Take the material below and reproduce, word for word, only the lines from the line with "r2SCAN meta-GGA predicts that hexagonal" through the line with "r2SCAN meta-GGA gives hexagonal Sc4As3Te".

____________________

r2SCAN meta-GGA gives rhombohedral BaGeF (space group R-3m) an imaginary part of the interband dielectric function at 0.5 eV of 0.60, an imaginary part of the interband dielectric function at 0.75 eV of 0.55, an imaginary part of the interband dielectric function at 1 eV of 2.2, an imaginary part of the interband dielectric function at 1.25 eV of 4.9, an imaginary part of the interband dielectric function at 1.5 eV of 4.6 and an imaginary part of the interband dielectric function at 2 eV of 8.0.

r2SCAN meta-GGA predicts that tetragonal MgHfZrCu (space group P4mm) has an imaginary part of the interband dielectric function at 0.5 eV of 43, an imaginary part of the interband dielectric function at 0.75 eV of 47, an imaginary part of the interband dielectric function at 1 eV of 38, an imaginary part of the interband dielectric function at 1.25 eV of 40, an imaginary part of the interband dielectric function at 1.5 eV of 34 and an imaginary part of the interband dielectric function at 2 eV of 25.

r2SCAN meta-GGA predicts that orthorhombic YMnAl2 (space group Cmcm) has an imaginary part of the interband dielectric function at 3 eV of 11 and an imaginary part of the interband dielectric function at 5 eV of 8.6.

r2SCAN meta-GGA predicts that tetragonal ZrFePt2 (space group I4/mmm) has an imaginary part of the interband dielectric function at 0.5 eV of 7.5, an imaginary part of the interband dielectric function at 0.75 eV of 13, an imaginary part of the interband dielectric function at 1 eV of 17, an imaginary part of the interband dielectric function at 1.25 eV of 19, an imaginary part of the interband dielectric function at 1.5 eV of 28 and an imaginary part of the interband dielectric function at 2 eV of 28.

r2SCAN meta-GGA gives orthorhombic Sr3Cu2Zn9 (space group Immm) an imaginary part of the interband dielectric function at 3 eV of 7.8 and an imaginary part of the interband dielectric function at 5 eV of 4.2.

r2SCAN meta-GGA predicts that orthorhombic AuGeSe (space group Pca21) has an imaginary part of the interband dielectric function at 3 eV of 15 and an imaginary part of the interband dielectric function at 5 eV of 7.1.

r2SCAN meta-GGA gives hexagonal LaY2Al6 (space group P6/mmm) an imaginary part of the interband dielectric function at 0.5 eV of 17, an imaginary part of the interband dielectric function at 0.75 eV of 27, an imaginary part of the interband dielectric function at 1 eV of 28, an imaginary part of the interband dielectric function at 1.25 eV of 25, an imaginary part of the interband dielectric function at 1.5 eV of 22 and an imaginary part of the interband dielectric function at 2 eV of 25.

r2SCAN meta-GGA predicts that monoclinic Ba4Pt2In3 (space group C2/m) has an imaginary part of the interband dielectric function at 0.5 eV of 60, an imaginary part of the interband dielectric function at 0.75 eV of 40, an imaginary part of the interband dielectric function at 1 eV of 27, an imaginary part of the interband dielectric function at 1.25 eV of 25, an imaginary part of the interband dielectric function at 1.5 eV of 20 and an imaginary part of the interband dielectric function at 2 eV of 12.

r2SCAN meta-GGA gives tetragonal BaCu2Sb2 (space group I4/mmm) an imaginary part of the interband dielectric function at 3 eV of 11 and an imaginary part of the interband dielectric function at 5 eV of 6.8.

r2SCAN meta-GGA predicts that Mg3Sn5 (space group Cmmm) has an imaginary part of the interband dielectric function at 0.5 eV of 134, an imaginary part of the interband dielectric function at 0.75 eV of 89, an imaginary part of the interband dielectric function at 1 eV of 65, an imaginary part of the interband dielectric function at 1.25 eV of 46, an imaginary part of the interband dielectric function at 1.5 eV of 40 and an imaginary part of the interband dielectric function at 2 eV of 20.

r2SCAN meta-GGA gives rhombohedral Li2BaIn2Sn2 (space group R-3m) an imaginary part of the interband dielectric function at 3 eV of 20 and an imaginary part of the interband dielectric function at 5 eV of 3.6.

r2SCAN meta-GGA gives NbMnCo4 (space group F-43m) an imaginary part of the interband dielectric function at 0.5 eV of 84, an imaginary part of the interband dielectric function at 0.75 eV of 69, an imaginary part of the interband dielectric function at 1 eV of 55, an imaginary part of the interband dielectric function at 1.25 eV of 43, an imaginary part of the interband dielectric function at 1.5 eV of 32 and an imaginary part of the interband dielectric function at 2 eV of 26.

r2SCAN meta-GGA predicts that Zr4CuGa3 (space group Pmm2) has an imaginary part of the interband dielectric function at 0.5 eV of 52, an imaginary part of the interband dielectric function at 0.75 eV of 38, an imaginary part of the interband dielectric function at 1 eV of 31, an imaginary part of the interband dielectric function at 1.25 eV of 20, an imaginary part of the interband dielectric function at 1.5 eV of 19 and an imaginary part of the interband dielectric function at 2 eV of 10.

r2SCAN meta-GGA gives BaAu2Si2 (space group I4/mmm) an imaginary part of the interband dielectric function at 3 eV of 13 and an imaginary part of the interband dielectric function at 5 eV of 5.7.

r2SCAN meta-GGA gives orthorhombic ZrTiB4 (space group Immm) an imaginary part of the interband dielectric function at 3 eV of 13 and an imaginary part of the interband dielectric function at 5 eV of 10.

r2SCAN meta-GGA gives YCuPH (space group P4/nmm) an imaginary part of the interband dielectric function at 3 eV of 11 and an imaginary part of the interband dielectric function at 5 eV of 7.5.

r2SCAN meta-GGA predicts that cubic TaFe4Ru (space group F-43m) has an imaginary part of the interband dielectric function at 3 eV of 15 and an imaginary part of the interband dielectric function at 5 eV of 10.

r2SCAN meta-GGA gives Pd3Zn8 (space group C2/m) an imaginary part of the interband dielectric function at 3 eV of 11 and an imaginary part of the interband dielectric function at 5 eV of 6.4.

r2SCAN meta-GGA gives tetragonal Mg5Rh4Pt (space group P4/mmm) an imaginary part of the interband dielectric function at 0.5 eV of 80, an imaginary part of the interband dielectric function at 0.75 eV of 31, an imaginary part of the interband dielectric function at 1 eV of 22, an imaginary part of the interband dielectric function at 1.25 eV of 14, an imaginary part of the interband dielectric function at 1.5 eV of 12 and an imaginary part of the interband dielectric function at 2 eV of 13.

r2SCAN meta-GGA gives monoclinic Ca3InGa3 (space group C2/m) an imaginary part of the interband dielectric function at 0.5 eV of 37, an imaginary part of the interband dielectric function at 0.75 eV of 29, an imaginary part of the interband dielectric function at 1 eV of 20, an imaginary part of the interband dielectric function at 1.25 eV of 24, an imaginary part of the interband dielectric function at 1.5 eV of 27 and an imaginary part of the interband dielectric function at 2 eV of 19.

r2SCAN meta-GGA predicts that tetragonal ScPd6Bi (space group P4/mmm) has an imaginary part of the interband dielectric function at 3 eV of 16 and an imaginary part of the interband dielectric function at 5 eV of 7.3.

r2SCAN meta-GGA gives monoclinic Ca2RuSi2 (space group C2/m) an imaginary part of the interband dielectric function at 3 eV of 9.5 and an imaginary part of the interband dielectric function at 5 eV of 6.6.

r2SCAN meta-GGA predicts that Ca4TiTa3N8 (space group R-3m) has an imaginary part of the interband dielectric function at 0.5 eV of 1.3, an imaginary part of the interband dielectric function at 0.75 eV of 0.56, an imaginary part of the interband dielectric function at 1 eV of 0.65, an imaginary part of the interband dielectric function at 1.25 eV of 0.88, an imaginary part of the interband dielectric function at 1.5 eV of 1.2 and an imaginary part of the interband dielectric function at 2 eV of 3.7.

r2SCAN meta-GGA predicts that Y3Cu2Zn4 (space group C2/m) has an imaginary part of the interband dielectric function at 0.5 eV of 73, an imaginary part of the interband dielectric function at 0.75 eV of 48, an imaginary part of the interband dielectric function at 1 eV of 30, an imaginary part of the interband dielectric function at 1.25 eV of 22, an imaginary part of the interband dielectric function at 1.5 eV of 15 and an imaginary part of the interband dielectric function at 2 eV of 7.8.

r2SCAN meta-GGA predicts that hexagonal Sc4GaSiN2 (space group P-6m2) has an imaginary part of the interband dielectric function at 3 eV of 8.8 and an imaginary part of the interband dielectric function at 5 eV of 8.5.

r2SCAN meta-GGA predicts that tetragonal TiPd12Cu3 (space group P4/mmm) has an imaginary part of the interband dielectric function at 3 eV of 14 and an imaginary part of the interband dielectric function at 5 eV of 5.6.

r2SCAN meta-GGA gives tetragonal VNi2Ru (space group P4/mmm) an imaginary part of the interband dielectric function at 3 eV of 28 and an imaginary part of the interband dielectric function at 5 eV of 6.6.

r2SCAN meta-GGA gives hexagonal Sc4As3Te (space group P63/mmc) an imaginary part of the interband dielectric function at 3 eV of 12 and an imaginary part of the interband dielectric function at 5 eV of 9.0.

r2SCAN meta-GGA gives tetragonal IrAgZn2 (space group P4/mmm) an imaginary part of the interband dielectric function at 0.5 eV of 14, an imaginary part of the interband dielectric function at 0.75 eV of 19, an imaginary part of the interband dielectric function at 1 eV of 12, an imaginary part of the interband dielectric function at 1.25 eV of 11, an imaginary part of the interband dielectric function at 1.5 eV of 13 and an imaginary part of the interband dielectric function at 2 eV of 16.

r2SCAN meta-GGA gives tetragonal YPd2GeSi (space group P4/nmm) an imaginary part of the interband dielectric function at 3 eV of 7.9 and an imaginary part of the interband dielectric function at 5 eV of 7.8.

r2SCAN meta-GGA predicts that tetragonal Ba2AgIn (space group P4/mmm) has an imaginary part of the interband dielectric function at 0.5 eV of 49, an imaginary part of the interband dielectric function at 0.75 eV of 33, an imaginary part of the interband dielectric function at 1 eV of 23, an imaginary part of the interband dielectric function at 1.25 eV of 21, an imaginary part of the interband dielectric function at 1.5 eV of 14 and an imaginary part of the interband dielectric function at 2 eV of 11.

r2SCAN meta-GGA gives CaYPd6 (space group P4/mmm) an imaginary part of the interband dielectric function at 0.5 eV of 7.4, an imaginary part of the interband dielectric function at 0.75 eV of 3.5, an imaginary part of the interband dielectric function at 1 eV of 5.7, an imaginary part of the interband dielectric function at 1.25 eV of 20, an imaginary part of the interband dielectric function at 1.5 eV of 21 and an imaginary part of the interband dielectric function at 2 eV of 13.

____________________

» REPLY
r2SCAN meta-GGA predicts that hexagonal Sc4GaSiN2 (space group P-6m2) has an imaginary part of the interband dielectric function at 3 eV of 8.8 and an imaginary part of the interband dielectric function at 5 eV of 8.5.

r2SCAN meta-GGA predicts that tetragonal TiPd12Cu3 (space group P4/mmm) has an imaginary part of the interband dielectric function at 3 eV of 14 and an imaginary part of the interband dielectric function at 5 eV of 5.6.

r2SCAN meta-GGA gives tetragonal VNi2Ru (space group P4/mmm) an imaginary part of the interband dielectric function at 3 eV of 28 and an imaginary part of the interband dielectric function at 5 eV of 6.6.

r2SCAN meta-GGA gives hexagonal Sc4As3Te (space group P63/mmc) an imaginary part of the interband dielectric function at 3 eV of 12 and an imaginary part of the interband dielectric function at 5 eV of 9.0.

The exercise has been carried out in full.